TASK DIRECTIONS >>
Return exactly the lines of the records below, starting at the line that contains "LDA run on Sc8P3S4O" and ending at the line that contains "According to WC, TaRh₃", with both of those lines kept.

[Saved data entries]
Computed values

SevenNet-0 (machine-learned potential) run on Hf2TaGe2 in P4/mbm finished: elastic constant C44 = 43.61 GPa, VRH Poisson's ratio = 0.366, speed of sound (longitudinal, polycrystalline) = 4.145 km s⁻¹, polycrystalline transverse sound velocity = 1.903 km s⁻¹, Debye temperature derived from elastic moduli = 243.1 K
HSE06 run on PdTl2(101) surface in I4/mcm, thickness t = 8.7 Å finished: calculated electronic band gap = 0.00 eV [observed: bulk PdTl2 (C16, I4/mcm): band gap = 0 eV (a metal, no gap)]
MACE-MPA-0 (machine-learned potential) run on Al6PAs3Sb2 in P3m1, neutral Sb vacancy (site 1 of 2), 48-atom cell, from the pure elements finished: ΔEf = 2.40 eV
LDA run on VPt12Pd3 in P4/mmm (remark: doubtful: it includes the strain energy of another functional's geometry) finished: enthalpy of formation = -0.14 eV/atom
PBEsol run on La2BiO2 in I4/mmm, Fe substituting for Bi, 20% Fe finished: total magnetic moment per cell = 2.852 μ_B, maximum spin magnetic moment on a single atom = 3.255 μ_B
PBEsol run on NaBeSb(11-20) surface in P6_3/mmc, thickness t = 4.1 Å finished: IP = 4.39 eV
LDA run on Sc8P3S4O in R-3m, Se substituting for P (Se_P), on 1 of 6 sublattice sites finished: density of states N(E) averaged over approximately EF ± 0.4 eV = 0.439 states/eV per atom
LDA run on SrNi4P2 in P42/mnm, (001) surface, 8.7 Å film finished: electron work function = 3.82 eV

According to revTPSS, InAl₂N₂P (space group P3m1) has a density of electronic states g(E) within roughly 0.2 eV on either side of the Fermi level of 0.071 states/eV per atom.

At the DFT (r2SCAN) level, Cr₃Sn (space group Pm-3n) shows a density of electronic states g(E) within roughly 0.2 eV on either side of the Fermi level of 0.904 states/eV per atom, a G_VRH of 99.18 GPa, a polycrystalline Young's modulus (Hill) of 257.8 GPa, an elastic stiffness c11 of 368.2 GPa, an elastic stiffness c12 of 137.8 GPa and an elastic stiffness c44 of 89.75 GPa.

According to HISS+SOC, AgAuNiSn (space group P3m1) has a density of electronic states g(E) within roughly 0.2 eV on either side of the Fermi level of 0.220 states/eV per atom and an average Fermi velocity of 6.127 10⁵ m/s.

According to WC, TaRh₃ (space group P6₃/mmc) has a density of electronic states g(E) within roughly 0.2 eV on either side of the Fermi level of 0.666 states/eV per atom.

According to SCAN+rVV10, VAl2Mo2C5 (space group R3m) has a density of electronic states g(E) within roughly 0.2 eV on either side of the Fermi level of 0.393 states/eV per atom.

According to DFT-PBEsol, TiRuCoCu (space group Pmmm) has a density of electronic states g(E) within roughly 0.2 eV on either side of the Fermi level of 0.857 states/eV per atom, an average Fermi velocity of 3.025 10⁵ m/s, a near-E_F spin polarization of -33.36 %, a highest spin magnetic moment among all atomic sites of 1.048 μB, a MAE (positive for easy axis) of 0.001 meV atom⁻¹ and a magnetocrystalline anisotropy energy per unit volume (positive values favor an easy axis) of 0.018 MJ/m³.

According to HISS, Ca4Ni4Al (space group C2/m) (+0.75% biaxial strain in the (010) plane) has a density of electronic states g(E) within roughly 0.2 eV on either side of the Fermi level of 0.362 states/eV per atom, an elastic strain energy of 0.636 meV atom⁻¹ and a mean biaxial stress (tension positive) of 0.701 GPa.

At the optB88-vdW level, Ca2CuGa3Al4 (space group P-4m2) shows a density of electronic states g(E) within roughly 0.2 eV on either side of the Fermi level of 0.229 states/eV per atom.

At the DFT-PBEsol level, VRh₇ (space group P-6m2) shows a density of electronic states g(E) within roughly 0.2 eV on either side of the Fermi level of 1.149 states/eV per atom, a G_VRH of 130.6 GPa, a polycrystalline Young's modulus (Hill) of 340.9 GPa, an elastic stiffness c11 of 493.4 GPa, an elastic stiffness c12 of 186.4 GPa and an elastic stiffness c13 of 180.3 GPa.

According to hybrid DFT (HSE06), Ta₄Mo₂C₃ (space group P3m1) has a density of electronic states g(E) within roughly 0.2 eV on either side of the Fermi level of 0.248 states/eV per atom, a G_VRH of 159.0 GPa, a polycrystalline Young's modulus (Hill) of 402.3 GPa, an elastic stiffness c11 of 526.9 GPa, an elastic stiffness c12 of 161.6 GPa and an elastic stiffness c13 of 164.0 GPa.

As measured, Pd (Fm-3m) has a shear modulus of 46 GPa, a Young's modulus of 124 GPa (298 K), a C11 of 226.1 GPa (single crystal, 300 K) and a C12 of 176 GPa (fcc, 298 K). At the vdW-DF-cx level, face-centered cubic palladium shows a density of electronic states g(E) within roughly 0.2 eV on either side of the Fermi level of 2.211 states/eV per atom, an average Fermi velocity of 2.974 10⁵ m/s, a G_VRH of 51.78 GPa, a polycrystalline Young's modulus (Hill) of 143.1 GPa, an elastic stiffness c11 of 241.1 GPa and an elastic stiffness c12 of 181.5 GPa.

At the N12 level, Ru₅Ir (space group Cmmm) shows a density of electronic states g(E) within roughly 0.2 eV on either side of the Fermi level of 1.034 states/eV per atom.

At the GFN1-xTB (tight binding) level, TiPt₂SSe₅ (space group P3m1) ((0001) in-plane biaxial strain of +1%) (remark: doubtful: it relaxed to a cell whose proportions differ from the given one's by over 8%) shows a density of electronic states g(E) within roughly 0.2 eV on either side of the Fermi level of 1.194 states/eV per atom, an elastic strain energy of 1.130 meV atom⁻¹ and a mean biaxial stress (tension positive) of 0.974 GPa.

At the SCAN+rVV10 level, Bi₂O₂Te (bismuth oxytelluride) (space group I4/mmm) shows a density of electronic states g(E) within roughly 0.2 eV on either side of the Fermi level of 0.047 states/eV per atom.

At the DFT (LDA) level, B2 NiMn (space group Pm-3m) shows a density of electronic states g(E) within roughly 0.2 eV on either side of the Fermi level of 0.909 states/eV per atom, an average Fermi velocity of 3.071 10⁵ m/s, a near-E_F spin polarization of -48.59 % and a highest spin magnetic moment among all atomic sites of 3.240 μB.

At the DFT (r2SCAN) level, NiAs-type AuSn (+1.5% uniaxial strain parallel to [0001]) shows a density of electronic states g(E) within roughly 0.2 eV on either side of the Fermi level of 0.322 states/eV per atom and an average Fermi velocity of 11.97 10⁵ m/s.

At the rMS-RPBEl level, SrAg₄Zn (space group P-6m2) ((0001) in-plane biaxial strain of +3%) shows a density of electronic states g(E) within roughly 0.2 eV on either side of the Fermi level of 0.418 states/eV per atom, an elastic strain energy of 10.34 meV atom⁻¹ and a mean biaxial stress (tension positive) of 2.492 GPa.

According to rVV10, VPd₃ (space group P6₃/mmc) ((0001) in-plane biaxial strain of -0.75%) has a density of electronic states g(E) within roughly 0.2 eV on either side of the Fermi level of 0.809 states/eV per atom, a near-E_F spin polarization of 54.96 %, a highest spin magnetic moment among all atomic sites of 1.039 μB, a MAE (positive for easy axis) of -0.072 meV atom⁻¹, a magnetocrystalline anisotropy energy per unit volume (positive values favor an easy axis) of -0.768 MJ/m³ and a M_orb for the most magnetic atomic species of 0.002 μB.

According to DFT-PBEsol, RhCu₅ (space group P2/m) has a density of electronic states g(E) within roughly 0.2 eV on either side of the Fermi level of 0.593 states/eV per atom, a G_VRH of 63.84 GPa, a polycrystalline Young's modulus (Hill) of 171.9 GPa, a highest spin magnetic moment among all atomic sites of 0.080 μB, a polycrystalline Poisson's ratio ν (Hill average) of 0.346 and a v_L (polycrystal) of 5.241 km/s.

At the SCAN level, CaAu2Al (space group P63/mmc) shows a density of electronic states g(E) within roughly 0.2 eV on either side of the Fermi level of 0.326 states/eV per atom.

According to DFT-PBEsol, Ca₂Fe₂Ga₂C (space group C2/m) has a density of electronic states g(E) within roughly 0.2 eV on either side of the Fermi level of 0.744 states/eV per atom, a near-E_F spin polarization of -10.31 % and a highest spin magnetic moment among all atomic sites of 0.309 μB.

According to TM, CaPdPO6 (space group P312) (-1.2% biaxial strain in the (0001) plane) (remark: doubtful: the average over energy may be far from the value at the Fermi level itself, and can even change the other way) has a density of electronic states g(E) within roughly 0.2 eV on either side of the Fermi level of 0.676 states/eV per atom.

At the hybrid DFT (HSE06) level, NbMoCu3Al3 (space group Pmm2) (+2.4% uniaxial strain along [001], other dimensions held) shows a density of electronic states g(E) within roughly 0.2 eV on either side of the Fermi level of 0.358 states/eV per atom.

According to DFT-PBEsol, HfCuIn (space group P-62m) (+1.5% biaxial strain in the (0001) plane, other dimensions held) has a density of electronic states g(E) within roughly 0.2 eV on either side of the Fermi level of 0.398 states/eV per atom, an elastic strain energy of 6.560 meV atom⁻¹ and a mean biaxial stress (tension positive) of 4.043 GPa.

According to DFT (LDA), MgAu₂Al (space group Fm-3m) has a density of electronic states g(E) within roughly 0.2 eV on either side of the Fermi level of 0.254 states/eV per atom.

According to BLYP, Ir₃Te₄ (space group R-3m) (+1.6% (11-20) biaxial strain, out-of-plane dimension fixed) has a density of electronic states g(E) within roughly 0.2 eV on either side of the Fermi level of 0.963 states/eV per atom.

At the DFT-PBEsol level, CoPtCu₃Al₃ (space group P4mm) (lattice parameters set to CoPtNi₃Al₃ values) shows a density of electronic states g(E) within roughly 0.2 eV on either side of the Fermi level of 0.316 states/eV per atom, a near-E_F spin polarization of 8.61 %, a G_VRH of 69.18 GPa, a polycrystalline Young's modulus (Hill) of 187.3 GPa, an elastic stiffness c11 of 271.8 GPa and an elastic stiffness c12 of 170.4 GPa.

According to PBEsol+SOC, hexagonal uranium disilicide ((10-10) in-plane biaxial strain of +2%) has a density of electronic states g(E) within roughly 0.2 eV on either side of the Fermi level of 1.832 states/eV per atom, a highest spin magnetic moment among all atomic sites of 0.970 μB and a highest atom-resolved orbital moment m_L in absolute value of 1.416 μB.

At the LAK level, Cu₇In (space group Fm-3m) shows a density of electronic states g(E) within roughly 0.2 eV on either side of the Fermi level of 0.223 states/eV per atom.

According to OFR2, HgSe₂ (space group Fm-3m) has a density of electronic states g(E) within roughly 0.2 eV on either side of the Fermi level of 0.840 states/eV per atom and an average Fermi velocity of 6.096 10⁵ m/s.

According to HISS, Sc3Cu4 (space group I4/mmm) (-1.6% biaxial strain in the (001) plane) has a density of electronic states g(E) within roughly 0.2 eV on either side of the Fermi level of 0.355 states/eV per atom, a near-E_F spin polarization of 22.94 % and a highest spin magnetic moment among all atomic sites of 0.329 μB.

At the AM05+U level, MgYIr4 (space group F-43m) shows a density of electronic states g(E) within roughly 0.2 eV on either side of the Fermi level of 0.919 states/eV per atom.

--

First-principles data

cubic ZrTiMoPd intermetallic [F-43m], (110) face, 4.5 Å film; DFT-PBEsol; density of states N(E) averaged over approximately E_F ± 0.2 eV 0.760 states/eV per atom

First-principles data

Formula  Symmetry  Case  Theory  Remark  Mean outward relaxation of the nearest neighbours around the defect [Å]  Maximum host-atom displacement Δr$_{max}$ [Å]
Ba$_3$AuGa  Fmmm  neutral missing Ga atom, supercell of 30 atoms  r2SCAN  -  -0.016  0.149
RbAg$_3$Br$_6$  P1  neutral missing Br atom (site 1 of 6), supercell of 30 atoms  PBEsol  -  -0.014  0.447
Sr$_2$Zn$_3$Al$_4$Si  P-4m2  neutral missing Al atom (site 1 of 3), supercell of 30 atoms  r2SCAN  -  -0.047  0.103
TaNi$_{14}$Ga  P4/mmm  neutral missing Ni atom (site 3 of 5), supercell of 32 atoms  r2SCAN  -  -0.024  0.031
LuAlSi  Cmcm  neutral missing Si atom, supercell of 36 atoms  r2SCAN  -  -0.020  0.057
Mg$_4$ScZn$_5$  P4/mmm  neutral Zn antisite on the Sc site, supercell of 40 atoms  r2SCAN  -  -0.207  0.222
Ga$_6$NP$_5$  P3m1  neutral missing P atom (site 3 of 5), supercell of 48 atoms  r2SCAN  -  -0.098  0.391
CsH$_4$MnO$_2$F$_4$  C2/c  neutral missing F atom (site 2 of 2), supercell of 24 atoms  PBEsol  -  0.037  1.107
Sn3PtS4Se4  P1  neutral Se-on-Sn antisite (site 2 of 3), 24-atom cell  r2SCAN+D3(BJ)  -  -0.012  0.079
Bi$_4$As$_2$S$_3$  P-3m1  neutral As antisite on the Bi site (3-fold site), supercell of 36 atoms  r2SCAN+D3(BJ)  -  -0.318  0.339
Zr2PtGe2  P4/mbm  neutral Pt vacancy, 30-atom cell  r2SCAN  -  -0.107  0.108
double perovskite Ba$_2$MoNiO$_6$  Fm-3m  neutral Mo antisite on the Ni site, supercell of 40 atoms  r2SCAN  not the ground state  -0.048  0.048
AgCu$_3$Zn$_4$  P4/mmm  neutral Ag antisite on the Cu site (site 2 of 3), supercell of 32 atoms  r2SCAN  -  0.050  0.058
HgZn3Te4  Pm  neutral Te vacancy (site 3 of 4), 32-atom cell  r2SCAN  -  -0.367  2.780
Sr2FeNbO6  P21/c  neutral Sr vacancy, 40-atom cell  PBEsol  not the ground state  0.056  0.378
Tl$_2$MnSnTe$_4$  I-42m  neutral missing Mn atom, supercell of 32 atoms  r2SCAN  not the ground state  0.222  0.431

---

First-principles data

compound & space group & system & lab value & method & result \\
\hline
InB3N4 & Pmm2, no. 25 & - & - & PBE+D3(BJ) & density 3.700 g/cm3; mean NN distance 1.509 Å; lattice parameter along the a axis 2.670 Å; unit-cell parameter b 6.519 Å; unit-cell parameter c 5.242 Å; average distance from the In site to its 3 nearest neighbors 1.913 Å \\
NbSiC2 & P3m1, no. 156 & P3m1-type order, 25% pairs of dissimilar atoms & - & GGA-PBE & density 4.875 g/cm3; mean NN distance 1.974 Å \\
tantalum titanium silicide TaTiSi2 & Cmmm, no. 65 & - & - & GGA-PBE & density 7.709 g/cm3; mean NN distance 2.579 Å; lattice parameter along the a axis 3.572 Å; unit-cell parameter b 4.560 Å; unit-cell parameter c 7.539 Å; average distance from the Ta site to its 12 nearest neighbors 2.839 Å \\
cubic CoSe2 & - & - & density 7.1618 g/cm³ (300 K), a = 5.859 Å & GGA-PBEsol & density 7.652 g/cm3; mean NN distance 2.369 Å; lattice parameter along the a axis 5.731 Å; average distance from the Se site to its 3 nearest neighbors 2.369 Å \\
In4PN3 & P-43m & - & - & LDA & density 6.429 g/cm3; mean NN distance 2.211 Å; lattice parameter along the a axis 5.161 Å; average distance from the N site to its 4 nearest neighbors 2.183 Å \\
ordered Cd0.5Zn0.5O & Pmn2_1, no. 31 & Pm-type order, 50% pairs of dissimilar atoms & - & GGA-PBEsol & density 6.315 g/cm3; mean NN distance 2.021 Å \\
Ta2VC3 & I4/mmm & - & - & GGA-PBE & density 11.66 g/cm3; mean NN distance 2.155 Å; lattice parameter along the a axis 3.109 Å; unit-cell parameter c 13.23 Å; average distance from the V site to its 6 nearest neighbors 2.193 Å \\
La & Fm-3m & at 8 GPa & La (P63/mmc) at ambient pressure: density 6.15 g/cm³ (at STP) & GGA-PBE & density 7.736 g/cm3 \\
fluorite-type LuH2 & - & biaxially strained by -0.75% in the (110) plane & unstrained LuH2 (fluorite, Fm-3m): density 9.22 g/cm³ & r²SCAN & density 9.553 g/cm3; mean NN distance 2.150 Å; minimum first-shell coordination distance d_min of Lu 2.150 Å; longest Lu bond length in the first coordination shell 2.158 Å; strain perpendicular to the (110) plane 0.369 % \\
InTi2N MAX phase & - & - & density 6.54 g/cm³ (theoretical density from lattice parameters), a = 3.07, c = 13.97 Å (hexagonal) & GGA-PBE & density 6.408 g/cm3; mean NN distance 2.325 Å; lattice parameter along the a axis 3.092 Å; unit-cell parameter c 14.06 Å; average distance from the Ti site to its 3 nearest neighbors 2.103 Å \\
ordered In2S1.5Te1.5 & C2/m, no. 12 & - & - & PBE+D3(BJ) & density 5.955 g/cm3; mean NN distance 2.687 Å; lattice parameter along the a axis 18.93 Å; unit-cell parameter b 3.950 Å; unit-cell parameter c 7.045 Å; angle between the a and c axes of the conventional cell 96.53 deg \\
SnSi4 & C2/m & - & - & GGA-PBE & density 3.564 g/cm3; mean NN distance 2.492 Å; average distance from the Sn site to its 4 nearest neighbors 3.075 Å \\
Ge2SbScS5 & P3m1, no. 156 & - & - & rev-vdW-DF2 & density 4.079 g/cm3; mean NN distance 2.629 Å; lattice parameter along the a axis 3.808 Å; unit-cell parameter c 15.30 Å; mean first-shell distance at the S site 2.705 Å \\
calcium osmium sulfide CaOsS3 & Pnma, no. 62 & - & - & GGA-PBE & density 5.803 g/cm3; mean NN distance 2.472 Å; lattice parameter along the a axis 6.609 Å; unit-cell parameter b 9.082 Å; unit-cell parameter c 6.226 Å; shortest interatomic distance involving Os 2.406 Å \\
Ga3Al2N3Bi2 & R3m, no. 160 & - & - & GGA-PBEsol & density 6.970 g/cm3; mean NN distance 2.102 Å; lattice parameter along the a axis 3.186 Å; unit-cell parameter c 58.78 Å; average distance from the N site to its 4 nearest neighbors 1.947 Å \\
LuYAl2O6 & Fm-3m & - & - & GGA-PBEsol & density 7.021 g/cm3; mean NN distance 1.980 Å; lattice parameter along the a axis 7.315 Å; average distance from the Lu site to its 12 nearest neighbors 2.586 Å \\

EXPECTED ANSWER >>
LDA run on Sc8P3S4O in R-3m, Se substituting for P (Se_P), on 1 of 6 sublattice sites finished: density of states N(E) averaged over approximately EF ± 0.4 eV = 0.439 states/eV per atom
LDA run on SrNi4P2 in P42/mnm, (001) surface, 8.7 Å film finished: electron work function = 3.82 eV

According to revTPSS, InAl₂N₂P (space group P3m1) has a density of electronic states g(E) within roughly 0.2 eV on either side of the Fermi level of 0.071 states/eV per atom.

At the DFT (r2SCAN) level, Cr₃Sn (space group Pm-3n) shows a density of electronic states g(E) within roughly 0.2 eV on either side of the Fermi level of 0.904 states/eV per atom, a G_VRH of 99.18 GPa, a polycrystalline Young's modulus (Hill) of 257.8 GPa, an elastic stiffness c11 of 368.2 GPa, an elastic stiffness c12 of 137.8 GPa and an elastic stiffness c44 of 89.75 GPa.

According to HISS+SOC, AgAuNiSn (space group P3m1) has a density of electronic states g(E) within roughly 0.2 eV on either side of the Fermi level of 0.220 states/eV per atom and an average Fermi velocity of 6.127 10⁵ m/s.

According to WC, TaRh₃ (space group P6₃/mmc) has a density of electronic states g(E) within roughly 0.2 eV on either side of the Fermi level of 0.666 states/eV per atom.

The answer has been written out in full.